Could you print the lines below exactly, from the one holding "B_0 151 GPa" through the last line, with no other output?

Top of Excerpted records

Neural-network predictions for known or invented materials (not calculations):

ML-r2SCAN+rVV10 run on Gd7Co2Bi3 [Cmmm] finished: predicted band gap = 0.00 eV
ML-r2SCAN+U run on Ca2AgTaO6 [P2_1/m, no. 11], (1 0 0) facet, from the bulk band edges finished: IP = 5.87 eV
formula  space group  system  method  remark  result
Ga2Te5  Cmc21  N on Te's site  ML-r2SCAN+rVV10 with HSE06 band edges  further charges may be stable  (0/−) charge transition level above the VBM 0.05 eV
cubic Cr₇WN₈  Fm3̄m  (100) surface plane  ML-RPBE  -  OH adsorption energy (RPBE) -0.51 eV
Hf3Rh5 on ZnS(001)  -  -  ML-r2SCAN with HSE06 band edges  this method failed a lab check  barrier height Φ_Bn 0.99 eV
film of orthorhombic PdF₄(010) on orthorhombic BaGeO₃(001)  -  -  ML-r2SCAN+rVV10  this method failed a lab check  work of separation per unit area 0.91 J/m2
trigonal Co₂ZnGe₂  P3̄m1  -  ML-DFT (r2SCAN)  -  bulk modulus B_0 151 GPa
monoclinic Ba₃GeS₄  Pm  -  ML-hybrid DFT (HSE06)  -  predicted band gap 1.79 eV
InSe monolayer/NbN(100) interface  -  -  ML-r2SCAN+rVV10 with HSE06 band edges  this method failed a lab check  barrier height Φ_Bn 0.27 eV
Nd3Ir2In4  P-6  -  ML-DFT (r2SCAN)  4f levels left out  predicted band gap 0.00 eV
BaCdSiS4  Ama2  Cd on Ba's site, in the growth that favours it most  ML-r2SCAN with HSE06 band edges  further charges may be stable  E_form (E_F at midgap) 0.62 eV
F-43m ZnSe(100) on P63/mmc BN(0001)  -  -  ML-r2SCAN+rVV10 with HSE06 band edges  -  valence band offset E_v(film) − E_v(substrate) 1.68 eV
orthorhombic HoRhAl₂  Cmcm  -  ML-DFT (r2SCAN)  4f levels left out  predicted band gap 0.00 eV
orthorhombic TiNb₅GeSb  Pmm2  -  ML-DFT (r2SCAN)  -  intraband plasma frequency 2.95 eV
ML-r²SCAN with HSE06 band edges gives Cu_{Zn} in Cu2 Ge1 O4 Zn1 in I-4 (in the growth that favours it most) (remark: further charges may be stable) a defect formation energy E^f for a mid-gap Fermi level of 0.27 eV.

Bottom of Excerpted records

Finished task -
trigonal Co₂ZnGe₂  P3̄m1  -  ML-DFT (r2SCAN)  -  bulk modulus B_0 151 GPa
monoclinic Ba₃GeS₄  Pm  -  ML-hybrid DFT (HSE06)  -  predicted band gap 1.79 eV
InSe monolayer/NbN(100) interface  -  -  ML-r2SCAN+rVV10 with HSE06 band edges  this method failed a lab check  barrier height Φ_Bn 0.27 eV
Nd3Ir2In4  P-6  -  ML-DFT (r2SCAN)  4f levels left out  predicted band gap 0.00 eV
BaCdSiS4  Ama2  Cd on Ba's site, in the growth that favours it most  ML-r2SCAN with HSE06 band edges  further charges may be stable  E_form (E_F at midgap) 0.62 eV
F-43m ZnSe(100) on P63/mmc BN(0001)  -  -  ML-r2SCAN+rVV10 with HSE06 band edges  -  valence band offset E_v(film) − E_v(substrate) 1.68 eV
orthorhombic HoRhAl₂  Cmcm  -  ML-DFT (r2SCAN)  4f levels left out  predicted band gap 0.00 eV
orthorhombic TiNb₅GeSb  Pmm2  -  ML-DFT (r2SCAN)  -  intraband plasma frequency 2.95 eV
ML-r²SCAN with HSE06 band edges gives Cu_{Zn} in Cu2 Ge1 O4 Zn1 in I-4 (in the growth that favours it most) (remark: further charges may be stable) a defect formation energy E^f for a mid-gap Fermi level of 0.27 eV.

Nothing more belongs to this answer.